:: PROBLEM ::
Every line in the data below from the one containing "In 3.065 4.018 5.981" down to the one containing "O 3.604 2.769 7.479", both included, must be retyped exactly; no other line is to appear.

Stored items
* * * * * * *

In 8.489 6.266 3.341
O 3.834 6.668 3.291
In 2.381 1.236 3.746
In 5.676 1.229 3.666
O 10.513 5.941 3.776
In 9.349 9.733 3.783
O 12.525 0.09 3.908
In 1.845 6.885 3.877
O 10.409 11.647 3.989
O 1.93 12.71 4.131
O 0.051 7.812 4.182
O 0.18 10.696 4.218
O 8.247 8.085 4.329
O 11.181 8.98 4.348
O 5.914 12.496 4.254
O 6.897 5.576 4.395
O 7.384 2.21 4.523
O 1.815 3.078 4.528
O 2.696 8.804 4.816
In 3.873 12.168 4.854
O 4.861 3.985 5.03
In 11.608 7.13 5.135
O 4.161 0.856 5.212
In 0.011 3.889 5.309
In 0.122 12.555 5.392
O 8.6 13.158 5.397
O 1.603 5.535 5.484
O 5.604 10.069 5.642
In 6.88 4.016 5.736
H 4.868 6.827 5.718
In 6.984 8.549 5.828
In 0.637 9.347 5.754
In 6.927 11.766 5.922
In 3.071 4.031 5.972
O 8.504 10.423 6.016
In 10.282 12.037 6.063
O 11.979 2.696 6.176
O 12.426 5.451 6.173
In 8.428 1.533 6.357
O 8.907 3.554 6.424
O 1.195 0.555 6.488
O 5.12 7.353 6.497
In 3.83 9.295 6.581
In 10.725 4.36 6.748
O 10.045 6.569 6.751
O 12.828 7.997 6.805
O 3.424 11.521 6.77
O 11.961 13.083 6.783
O 6.54 2.291 7.142
In 4.78 1.121 7.198
O 0.533 11.054 7.213
In 1.157 6.531 7.282
O 1.944 8.521 7.342
O 3.601 2.763 7.468
O 10.798 10.714 7.528
In 13.07 1.49 7.554
O 6.858 5.172 7.631
O 6.184 12.765 7.601
O 3.006 5.444 7.807
O 7.676 8.353 7.772
O 0.747 3.424 7.971
In 1.95 12.719 7.977
In 8.47 6.491 8.109
O 8.953 0.67 8.17
In 11.595 7.105 8.233
In 9.091 9.825 8.233
In 4.976 5.995 8.301
O 4.634 9.597 8.49
In 12.284 11.743 8.571
O 3.789 0.13 8.769
O 10.938 5.055 8.768
In 4.66 11.624 8.772
In 6.845 3.326 8.942
O 0.004 6.375 9
In 1.217 9.602 9.021
In 2.694 3.639 9.088
O 0.256 13.383 9.077
O 12.035 2.172 9.32
O 10.318 8.352 9.292
In 12.914 4.233 9.449
In 7.404 13.205 9.416
O 2.442 11.26 9.521
O 5.13 4.279 9.636
O 8.536 11.323 9.579
In 10.114 1.448 9.767
O 12.816 10.043 9.817
O 8.745 3.21 9.92
O 6.381 1.605 10.113
O 8.338 6.259 10.135
O 11.194 12.903 10.068
O 4.914 6.832 10.163
O 2.297 8.266 10.203
In 4.383 8.777 10.385
O 5.732 12.287 10.517
O 1.408 4.641 10.573
O 3.127 2.404 10.665
In 9.861 4.944 10.734
In 4.529 0.869 10.841
O 6.442 9.296 10.767
In 12.826 0.641 10.881
In 1.126 6.73 10.895
O 8.676 0.493 11.035
In 11.469 8.805 11.04
O 11.863 4.603 11.208
In 9.66 12.013 11.203
In 7.845 7.952 11.446
In 5.352 5.276 11.518
In 2.177 11.579 11.582
O 12.812 7.382 11.745
In 7.881 2.488 11.822
O 11.093 1.612 11.943
O 3.928 10.094 12.032
O 3.332 13.138 12.007
O 9.822 7.973 12.139
O 0.349 2.012 12.164
In 2.067 3.363 12.21
O 10.933 10.617 12.245
In 6.071 10.808 12.174
O 0.272 12.66 12.159
O 1.083 10.02 12.391
O 9.1 4.199 12.508
O 6.701 6.605 12.542
O 6.377 3.753 12.661
O 8.033 11.879 12.655
In 12.225 3.391 12.775
O 3.771 4.671 12.777
O 1.889 6.956 12.933
O 5.466 1.14 13.01
In 12.845 10.956 13.032
In 2.565 8.944 13.337
O 7.318 9.385 13.378

A periodic cell (HIn72O108, charge +1), relaxed in HSE06:
181
Lattice="13.4645 0 0 0 13.4645 0 0 0 13.4645" pbc="T T T"
O 0.558 4.317 0.093
O 8.407 1.651 0.238
O 2.822 1.979 0.177
In 7.079 0.02 0.254
In 0.902 0.696 0.307
In 7.735 5.123 0.338
In 13.394 6.526 0.311
In 10.409 1.018 0.417
In 4.731 3.017 0.539
In 3.892 13.435 0.545
O 11.435 5.789 0.628
In 10.415 7.66 0.646
O 5.572 11.955 0.621
O 4.189 7.896 0.682
In 8.835 10.632 0.702
In 3.278 6.035 0.936
In 6.336 7.813 0.966
O 12.462 8.269 0.995
O 2.041 12.53 0.979
O 12.359 0.341 1.062
O 11.373 2.875 1.106
O 9.936 12.496 1.223
O 8.497 6.964 1.324
O 5.998 5.775 1.486
O 13.043 10.963 1.648
O 10.098 9.444 1.755
O 2.029 9.27 1.905
O 3.444 4.164 1.987
In 1.294 3.864 2.071
O 8.827 4.356 2.126
O 1.28 5.982 2.063
O 0.932 1.812 2.219
In 10.974 4.618 2.23
O 7.222 0.429 2.326
O 5.989 2.977 2.28
In 8.119 2.457 2.436
In 11.713 12.295 2.441
O 4.018 0.777 2.501
O 5.861 9.048 2.625
In 5.9 11.124 2.566
In 1.697 11.248 2.573
O 7.991 11.089 2.696
O 9.965 1.347 2.79
In 12.266 1.784 2.78
In 12.658 9.172 2.811
In 3.85 8.802 2.951
O 3.831 10.987 3.143
In 5.198 4.915 3.18
O 3.801 6.67 3.239
In 8.887 12.998 3.215
O 12.74 3.81 3.272
In 8.492 6.283 3.325
In 5.678 1.215 3.659
In 2.382 1.257 3.713
O 10.507 5.957 3.738
In 9.362 9.729 3.765
O 12.518 0.084 3.886
In 1.845 6.844 3.896
O 10.399 11.644 3.986
O 1.925 12.747 4.124
O 0.081 7.818 4.18
O 0.22 10.693 4.225
O 8.232 8.105 4.32
O 11.192 8.956 4.298
O 5.897 12.49 4.262
O 6.931 5.537 4.36
O 7.359 2.209 4.528
O 1.807 3.06 4.559
O 2.716 8.763 4.839
In 3.854 12.201 4.863
O 4.853 4.096 5.064
In 11.62 7.12 5.106
O 4.173 0.875 5.212
In 13.458 3.88 5.272
In 0.118 12.564 5.38
O 8.604 13.167 5.395
O 1.597 5.523 5.516
In 6.885 4.022 5.734
O 5.626 10.061 5.675
H 4.92 6.816 5.775
In 0.654 9.34 5.761
In 7.032 8.589 5.858
In 6.924 11.774 5.92
In 3.065 4.018 5.981
O 8.498 10.443 6.024
O 12.384 5.422 6.099
In 10.277 12.039 6.052
O 12.012 2.697 6.203
In 8.403 1.529 6.361
O 8.917 3.532 6.404
O 1.18 0.532 6.509
O 5.155 7.351 6.545
In 3.853 9.291 6.585
In 10.727 4.341 6.748
O 10.053 6.555 6.765
O 12.85 7.958 6.781
O 3.428 11.52 6.761
O 11.96 13.069 6.763
O 6.528 2.298 7.144
In 4.772 1.126 7.2
O 0.538 11.05 7.197
In 1.2 6.546 7.306
O 1.956 8.531 7.353
O 3.604 2.769 7.479
O 10.792 10.737 7.523
In 13.071 1.476 7.571
O 6.879 5.165 7.635
O 6.185 12.764 7.6
O 3.016 5.427 7.826
O 7.734 8.361 7.779
O 0.742 3.378 8.041
In 1.942 12.703 7.975
In 8.475 6.486 8.103
O 8.92 0.68 8.175
In 11.61 7.087 8.214
In 4.989 5.962 8.32
In 9.128 9.829 8.261
O 4.61 9.615 8.506
In 12.293 11.735 8.559
O 3.786 0.126 8.758
O 10.964 5.03 8.755
In 4.662 11.635 8.764
In 6.854 3.299 8.946
O 0.011 6.355 8.984
In 1.238 9.604 9.03
In 2.654 3.619 9.084
O 0.249 13.369 9.078
O 12.015 2.146 9.328
O 10.386 8.366 9.279
In 7.405 13.189 9.428
In 12.906 4.22 9.461
O 2.435 11.27 9.522
O 8.554 11.316 9.596
O 5.195 4.284 9.661
In 10.106 1.419 9.76
O 12.841 10.044 9.789
O 8.739 3.188 9.926
O 6.379 1.586 10.123
O 8.413 6.289 10.128
O 11.192 12.895 10.057
O 4.897 6.818 10.165
O 2.292 8.258 10.213
In 4.393 8.763 10.38
O 5.738 12.267 10.505
O 1.405 4.648 10.586
O 3.146 2.423 10.664
In 9.86 4.908 10.718
In 4.526 0.875 10.838
O 6.445 9.27 10.788
In 12.816 0.624 10.877
In 1.115 6.729 10.899
O 8.682 0.481 11.029
In 11.488 8.825 11.035
O 11.845 4.564 11.209
In 9.67 12.011 11.213
In 5.349 5.277 11.534
In 7.857 7.942 11.455
In 2.196 11.585 11.575
O 12.806 7.387 11.736
In 7.873 2.491 11.832
O 11.104 1.577 11.964
O 3.934 10.081 12.017
O 3.363 13.126 12.004
O 0.359 2.002 12.148
In 2.072 3.366 12.203
O 9.812 8.071 12.157
O 11.006 10.652 12.194
In 6.063 10.799 12.169
O 0.296 12.676 12.158
O 1.106 10.054 12.413
O 9.068 4.207 12.487
O 6.71 6.598 12.535
O 6.37 3.753 12.676
O 8.028 11.882 12.666
In 12.237 3.35 12.76
O 3.766 4.68 12.785
O 1.852 6.963 12.947
O 5.461 1.145 13.026
In 12.87 10.989 13.038
In 2.569 8.939 13.325
O 7.264 9.401 13.406

A periodic cell (HIn72O108, charge +1), relaxed in r2SCAN:
181
Lattice="13.4645 0 0 0 13.4645 0 0 0 13.4645" pbc="T T T"
O 0.568 4.338 0.082
O 2.836 2.041 0.2
In 7.092 0.07 0.293
In 0.88 0.696 0.34
O 8.437 1.689 0.254
In 7.802 5.15 0.278
In 13.385 6.555 0.337
In 10.429 1.024 0.451
In 4.774 3.06 0.489
In 3.869 0.042 0.572
In 10.385 7.733 0.602
O 6.88 9.787 0.607
O 11.405 5.862 0.672
O 4.186 8.009 0.721
O 5.523 12.102 0.687
In 3.295 6.073 0.903
In 6.338 7.803 0.919
O 12.452 8.377 0.906
In 8.835 10.676 0.868
O 2.034 12.517 0.966
O 12.346 0.346 1.114
O 11.396 2.9 1.123
O 8.453 7.013 1.289
O 9.921 12.513 1.325
O 5.949 5.758 1.35
O 13.032 10.995 1.682
O 3.46 4.183 1.914
O 1.904 9.251 1.897
O 10.079 9.418 1.872
O 1.263 5.984 2.046
In 1.327 3.845 2.068
O 8.831 4.422 2.134
O 6.024 3.002 2.234
O 0.952 1.79 2.252
In 11.017 4.63 2.258
O 7.265 0.462 2.357
In 8.145 2.487 2.429
O 3.998 0.832 2.524
In 5.973 10.93 2.49
In 11.717 12.31 2.541
In 1.667 11.249 2.574
O 10.001 1.392 2.844
In 12.279 1.81 2.834
In 12.604 9.18 2.808
O 5.855 8.739 2.947
In 3.746 8.785 2.907
O 8.019 11.076 2.912
O 3.883 10.919 3.013
In 5.178 4.908 3.102
O 3.772 6.641 3.17
O 12.788 3.842 3.297
In 8.567 6.327 3.308
In 8.896 13.029 3.319
In 5.686 1.185 3.668
In 2.38 1.202 3.816
O 10.532 5.898 3.826
O 12.602 0.114 3.932
In 1.822 6.836 3.888
In 9.354 9.767 4.025
O 10.438 11.697 4.122
O 0.042 7.796 4.155
O 0.183 10.683 4.221
O 5.923 12.418 4.226
O 1.982 12.655 4.161
O 6.835 5.753 4.326
O 11.204 8.969 4.369
O 7.366 2.252 4.503
O 8.305 8.049 4.476
O 1.849 3.067 4.555
O 2.664 8.769 4.828
In 3.929 12.074 4.838
O 4.892 3.973 4.947
In 6.304 7.993 4.921
In 11.647 7.128 5.144
O 4.19 0.809 5.226
In 0.041 3.877 5.317
In 0.119 12.52 5.424
O 8.538 13.176 5.434
O 1.618 5.516 5.5
In 6.894 4.06 5.65
O 5.614 9.947 5.554
In 0.699 9.35 5.761
In 3.124 4.048 5.944
In 6.912 11.598 5.904
O 12.013 2.688 6.183
O 12.439 5.442 6.168
O 8.633 10.495 6.184
In 10.223 12.119 6.231
O 8.928 3.575 6.314
In 8.41 1.555 6.362
O 4.995 7.34 6.415
O 1.222 0.544 6.478
In 3.93 9.209 6.649
In 10.742 4.35 6.719
O 10.072 6.606 6.781
O 12.901 7.971 6.806
O 3.475 11.476 6.777
O 11.984 13.098 6.835
O 6.572 2.333 7.145
In 4.829 1.122 7.187
O 0.564 11.071 7.178
In 1.193 6.558 7.285
O 2.002 8.537 7.4
O 3.763 2.857 7.471
O 6.893 5.184 7.512
In 13.092 1.459 7.559
O 10.836 10.735 7.638
O 6.219 12.735 7.582
O 2.97 5.438 7.84
In 1.983 12.685 7.949
O 0.796 3.363 7.979
In 4.965 6.014 8.019
In 8.427 6.574 8.012
O 9.013 0.594 8.12
In 11.646 7.081 8.248
In 9.107 9.84 8.289
O 4.692 9.665 8.584
In 12.356 11.719 8.616
O 11.041 4.992 8.725
O 7.687 8.368 8.706
O 3.797 0.162 8.752
In 4.687 11.679 8.775
In 6.858 3.407 8.928
O 0.056 6.37 9.016
In 2.714 3.631 9.066
In 1.313 9.555 9.102
O 0.309 13.355 9.103
O 12.064 2.134 9.337
H 6.166 7.784 9.276
O 10.419 8.326 9.327
In 12.964 4.197 9.431
In 7.423 13.198 9.406
O 5.179 4.503 9.613
O 2.464 11.262 9.55
In 10.143 1.37 9.738
O 5.465 7.194 9.683
O 8.52 11.331 9.65
O 12.908 10.01 9.827
O 8.789 3.129 9.862
O 8.382 6.021 10.017
O 6.401 1.661 10.073
O 11.208 12.877 10.102
O 2.432 8.158 10.258
In 4.405 8.894 10.476
O 1.429 4.624 10.568
In 9.934 4.816 10.648
O 5.734 12.338 10.56
O 3.241 2.477 10.668
In 12.837 0.624 10.891
In 4.573 0.881 10.85
In 1.115 6.694 10.924
O 8.677 0.478 11.039
In 7.931 7.866 11.008
In 11.501 8.83 11.058
O 11.921 4.584 11.198
O 6.38 9.259 11.197
In 9.654 11.992 11.262
In 5.474 5.296 11.504
In 2.149 11.656 11.6
In 7.921 2.465 11.792
O 12.803 7.365 11.757
O 11.109 1.588 11.975
O 3.305 13.22 12.02
O 9.711 8.132 12.115
O 3.863 10.199 12.093
O 0.387 2 12.158
In 2.097 3.376 12.193
O 10.987 10.63 12.234
O 0.256 12.671 12.206
O 1.059 10.035 12.332
In 5.993 10.917 12.347
O 6.779 6.676 12.415
O 9.145 4.18 12.466
O 6.439 3.772 12.626
O 3.819 4.771 12.698
In 12.25 3.353 12.758
O 8.046 11.866 12.752
O 5.489 1.195 12.986
O 1.865 6.986 12.957
In 12.85 10.944 13.083
In 2.514 8.988 13.328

* * * * * * *

:: RESULT OF THE EXERCISE ::
In 3.065 4.018 5.981
O 8.498 10.443 6.024
O 12.384 5.422 6.099
In 10.277 12.039 6.052
O 12.012 2.697 6.203
In 8.403 1.529 6.361
O 8.917 3.532 6.404
O 1.18 0.532 6.509
O 5.155 7.351 6.545
In 3.853 9.291 6.585
In 10.727 4.341 6.748
O 10.053 6.555 6.765
O 12.85 7.958 6.781
O 3.428 11.52 6.761
O 11.96 13.069 6.763
O 6.528 2.298 7.144
In 4.772 1.126 7.2
O 0.538 11.05 7.197
In 1.2 6.546 7.306
O 1.956 8.531 7.353
O 3.604 2.769 7.479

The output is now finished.